== Your objective ==
Write the number of lines in the material below that contain "orthorhombic", with no other words.

#### Exercise input

r2SCAN+rVV10 run on W(110) on KTaO3(110) (cubic perovskite structure) finished: spacing = 1.48 Å
r2SCAN+rVV10 run on RuAl(110)/N-terminated MoN(11−20) (δ-MoN structure) stack finished: spacing = 1.09 Å
r2SCAN+rVV10 run on CuAu(101)/CaF2(110) (fluorite structure) stack finished: spacing = 2.27 Å
r2SCAN+rVV10 run on Tl(0001)/Hf-terminated SrHfO3(010) (orthorhombic perovskite structure) stack finished: spacing = 2.64 Å
r2SCAN+rVV10 run on Tl(0001)/SiC(110) (zinc blende structure) stack finished: spacing = 2.26 Å
r2SCAN+rVV10 run on Cu(111) on SnO2(101) (rutile structure) finished: spacing = 1.69 Å
r2SCAN+rVV10 run on Ru(0001) on Si-ended V3Si(111) (A15 structure) finished: spacing = 1.69 Å
r2SCAN+rVV10 run on Ag(001)/PbWO4(101) (scheelite structure) stack finished: spacing = 2.38 Å
r2SCAN+rVV10 run on Pb(001)/BaF2(111) (fluorite structure) stack finished: spacing = 2.98 Å
r2SCAN+rVV10 run on Cr(110)/KTaO3(110) (cubic perovskite structure) stack finished: spacing = 1.28 Å
r2SCAN+rVV10 run on Co(0001) on YAlO3(001) (orthorhombic perovskite structure) finished: spacing = 1.76 Å
r2SCAN+rVV10 run on Pt(001)/BaF2(110) (fluorite structure) stack finished: spacing = 2.25 Å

[ωB97M-V/SMD//B3LYP-D4] HBr-mediated Sn–O bond scission in aqueous Sn(CH3)(OH)2-OSn(OH)2CH3 (a molecular model of a tin-oxo photoresist), 3 further explicit waters, etchant at 1 mol/L, its parts already together, a path on which the metal first binds the new group (remark: this method missed its lab check; includes the metal's uptake of water; the metal may hold too few waters; forms with a further bridge, which can be much lower, were left out): electronic energy ΔE of the prereaction complex referenced to the free reactants = -100.7 kJ mol⁻¹, electronic energy change from the separated reactants to the first transition state (forming the Sn-Br bond) = -96.7 kJ mol⁻¹, electronic energy of the pre-cleavage intermediate bearing a new non-water ligand on the metal, referenced to the free reactants = -132.1 kJ mol⁻¹, ΔE_elec of the product complex vs. separated reactants = -103.3 kJ mol⁻¹
[ωB97M-V/SMD//B3LYP-D4] wet-etch step in which HF and H3O⁺ in water jointly break the Ge-O bond of the SiGe cluster model GeH2(SiH3)-OH, 3 further explicit waters, etchant at 1 mol/L, its parts already together, associative path (remark: this method missed its lab check): electronic energy ΔE of the prereaction complex referenced to the free reactants = -45.0 kJ mol⁻¹, electronic energy ΔE of the addition intermediate referenced to the free reactants = -59.8 kJ mol⁻¹, ΔE_elec of the product complex vs. separated reactants = -61.2 kJ mol⁻¹
[ωB97M-V/SMD//B3LYP-D4] aqueous cleavage of the Si-O bond of Si(C3H7)(OH)2-OSiH3 (a cluster model of a low-k film or a silane's monolayer) by HF with H3O⁺, 3 further explicit waters, etchant at 1 mol/L, its parts already together, associative path (remark: this method missed its lab check): electronic energy ΔE of the prereaction complex referenced to the free reactants = -45.3 kJ mol⁻¹, electronic energy of the first saddle point (Si–F bond making with 3 H transfers) relative to the separated-reactant asymptote = 1.4 kJ mol⁻¹, first-intermediate (adduct) electronic energy relative to the free reactants = -53.0 kJ mol⁻¹, ΔE(TS2, 2 H transfers) relative to separated reactants = -14.0 kJ mol⁻¹, Eel(INT2, adduct) − Eel(separated reactants) = -33.7 kJ mol⁻¹, E_elec(TS3, Si–O cleavage) − ΣE_elec(isolated reactants) = -32.2 kJ mol⁻¹
[ωB97M-V/SMD//B3LYP-D4] SiF3–CH3 + H3O⁺(aq) (Si–C acid hydrolysis, low-k OSG cluster model), no further explicit waters, etchant at 1 mol/L, direct path with no adduct (remark: this method missed its lab check; with so few waters the separated reactants lie too high, so the etchant seems too reactive): electronic energy ΔE of the prereaction complex referenced to the free reactants = -8.3 kJ mol⁻¹, electronic energy of the transition state relative to the separated reactants (Si-O forms, Si-C breaks and H transfer) = 160.7 kJ/mol, ΔE_elec of the product complex vs. separated reactants = 13.4 kJ mol⁻¹
[ωB97M-V/SMD//B3LYP-D4] aqueous-phase Si–H bond scission by H2O with H3PO4 assistance in the Si model cluster Si(SiH3)3-H, 3 further explicit waters, etchant at 1 mol/L, direct path with no adduct (remark: this method missed its lab check): electronic energy ΔE of the prereaction complex referenced to the free reactants = -26.4 kJ mol⁻¹, electronic energy of the transition state relative to the separated reactants (Si-O forms, Si-H breaks and 4 H transfers) = 93.8 kJ/mol, ΔE_elec of the product complex vs. separated reactants = -40.3 kJ mol⁻¹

########

== Solution for this task ==
2